What is needed: Search term "monoclinic": copy each line of the data containing it.

[Collected data]
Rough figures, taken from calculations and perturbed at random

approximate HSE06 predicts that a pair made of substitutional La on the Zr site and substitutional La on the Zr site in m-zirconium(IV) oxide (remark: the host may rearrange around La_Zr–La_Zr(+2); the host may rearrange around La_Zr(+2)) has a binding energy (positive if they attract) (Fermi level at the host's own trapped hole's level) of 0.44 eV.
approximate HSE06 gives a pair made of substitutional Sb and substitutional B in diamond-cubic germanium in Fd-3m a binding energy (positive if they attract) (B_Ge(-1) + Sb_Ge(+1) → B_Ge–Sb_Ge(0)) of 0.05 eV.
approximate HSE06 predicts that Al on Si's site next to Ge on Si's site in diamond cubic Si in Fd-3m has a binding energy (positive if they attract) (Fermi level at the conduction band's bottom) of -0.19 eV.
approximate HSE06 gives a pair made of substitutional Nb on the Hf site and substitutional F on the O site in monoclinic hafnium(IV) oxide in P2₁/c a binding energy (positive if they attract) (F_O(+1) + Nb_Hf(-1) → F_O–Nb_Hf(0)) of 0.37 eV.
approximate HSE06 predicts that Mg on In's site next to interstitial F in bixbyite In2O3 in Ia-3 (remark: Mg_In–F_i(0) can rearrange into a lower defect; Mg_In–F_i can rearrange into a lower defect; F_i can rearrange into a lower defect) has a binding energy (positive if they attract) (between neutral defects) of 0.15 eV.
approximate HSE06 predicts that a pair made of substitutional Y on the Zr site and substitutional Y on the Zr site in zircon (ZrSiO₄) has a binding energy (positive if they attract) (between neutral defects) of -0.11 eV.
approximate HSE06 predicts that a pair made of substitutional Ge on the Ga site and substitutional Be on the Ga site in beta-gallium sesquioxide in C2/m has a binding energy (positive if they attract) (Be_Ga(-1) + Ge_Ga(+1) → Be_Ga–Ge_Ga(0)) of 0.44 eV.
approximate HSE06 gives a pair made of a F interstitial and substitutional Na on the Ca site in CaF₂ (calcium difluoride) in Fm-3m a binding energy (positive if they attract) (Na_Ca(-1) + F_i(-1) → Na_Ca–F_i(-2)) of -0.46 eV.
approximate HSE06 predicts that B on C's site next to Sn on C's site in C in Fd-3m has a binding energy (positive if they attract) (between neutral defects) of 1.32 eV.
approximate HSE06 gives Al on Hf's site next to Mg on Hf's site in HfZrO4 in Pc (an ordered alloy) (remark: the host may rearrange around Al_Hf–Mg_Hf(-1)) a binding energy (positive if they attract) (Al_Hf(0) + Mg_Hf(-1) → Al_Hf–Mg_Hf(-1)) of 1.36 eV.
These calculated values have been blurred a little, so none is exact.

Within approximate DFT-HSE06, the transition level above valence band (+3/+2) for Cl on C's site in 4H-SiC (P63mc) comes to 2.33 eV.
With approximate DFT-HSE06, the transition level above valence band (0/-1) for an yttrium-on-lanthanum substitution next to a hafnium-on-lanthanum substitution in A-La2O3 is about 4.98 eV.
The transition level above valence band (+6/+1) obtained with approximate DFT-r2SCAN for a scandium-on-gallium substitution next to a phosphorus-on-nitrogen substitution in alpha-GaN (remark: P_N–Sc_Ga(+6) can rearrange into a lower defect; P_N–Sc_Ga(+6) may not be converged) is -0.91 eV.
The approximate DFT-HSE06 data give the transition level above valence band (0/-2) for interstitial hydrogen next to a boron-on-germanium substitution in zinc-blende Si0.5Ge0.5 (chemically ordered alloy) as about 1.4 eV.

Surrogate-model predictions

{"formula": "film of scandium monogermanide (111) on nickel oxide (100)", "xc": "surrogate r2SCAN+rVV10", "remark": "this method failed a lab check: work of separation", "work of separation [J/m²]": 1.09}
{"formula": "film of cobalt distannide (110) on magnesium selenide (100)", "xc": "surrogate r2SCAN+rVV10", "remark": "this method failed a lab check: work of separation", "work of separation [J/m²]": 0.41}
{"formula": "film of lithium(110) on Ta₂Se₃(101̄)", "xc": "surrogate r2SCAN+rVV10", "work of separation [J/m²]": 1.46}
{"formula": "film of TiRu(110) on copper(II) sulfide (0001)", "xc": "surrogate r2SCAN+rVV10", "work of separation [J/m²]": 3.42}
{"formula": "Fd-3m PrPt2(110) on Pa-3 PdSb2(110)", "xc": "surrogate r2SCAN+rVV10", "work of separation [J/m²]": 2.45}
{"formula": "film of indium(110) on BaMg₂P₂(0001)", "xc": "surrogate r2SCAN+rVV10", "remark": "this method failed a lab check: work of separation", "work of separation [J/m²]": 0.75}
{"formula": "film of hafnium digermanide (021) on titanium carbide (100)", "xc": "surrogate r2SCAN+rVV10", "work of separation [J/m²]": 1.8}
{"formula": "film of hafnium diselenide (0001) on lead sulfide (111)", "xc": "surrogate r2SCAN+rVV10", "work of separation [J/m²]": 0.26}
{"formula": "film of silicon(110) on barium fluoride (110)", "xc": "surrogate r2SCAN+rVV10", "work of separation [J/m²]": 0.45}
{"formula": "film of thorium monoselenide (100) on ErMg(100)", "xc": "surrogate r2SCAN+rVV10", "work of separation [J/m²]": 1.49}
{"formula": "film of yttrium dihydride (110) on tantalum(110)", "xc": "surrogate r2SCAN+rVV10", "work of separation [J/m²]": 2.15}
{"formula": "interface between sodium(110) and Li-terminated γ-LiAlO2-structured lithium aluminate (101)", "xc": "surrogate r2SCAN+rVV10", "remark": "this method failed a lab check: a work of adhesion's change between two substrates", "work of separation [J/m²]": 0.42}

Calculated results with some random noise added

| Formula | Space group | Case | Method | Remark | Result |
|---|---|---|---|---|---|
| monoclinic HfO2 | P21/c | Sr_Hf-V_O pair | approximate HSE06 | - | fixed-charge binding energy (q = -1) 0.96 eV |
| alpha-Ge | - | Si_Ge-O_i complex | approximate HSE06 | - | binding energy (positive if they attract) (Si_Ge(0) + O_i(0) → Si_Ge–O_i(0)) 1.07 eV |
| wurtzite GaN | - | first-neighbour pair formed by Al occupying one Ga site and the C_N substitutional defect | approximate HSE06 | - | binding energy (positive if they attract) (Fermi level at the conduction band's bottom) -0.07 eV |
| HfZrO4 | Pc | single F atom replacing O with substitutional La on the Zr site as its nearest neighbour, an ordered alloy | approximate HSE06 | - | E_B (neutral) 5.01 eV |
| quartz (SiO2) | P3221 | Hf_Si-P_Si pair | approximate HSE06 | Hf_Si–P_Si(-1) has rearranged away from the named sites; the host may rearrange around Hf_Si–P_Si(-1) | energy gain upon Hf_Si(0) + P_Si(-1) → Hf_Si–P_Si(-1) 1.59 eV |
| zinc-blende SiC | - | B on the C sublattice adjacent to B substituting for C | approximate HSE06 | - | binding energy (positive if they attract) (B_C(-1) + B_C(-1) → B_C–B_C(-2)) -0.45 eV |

Task answer:
approximate HSE06 gives a pair made of substitutional Nb on the Hf site and substitutional F on the O site in monoclinic hafnium(IV) oxide in P2₁/c a binding energy (positive if they attract) (F_O(+1) + Nb_Hf(-1) → F_O–Nb_Hf(0)) of 0.37 eV.
| monoclinic HfO2 | P21/c | Sr_Hf-V_O pair | approximate HSE06 | - | fixed-charge binding energy (q = -1) 0.96 eV |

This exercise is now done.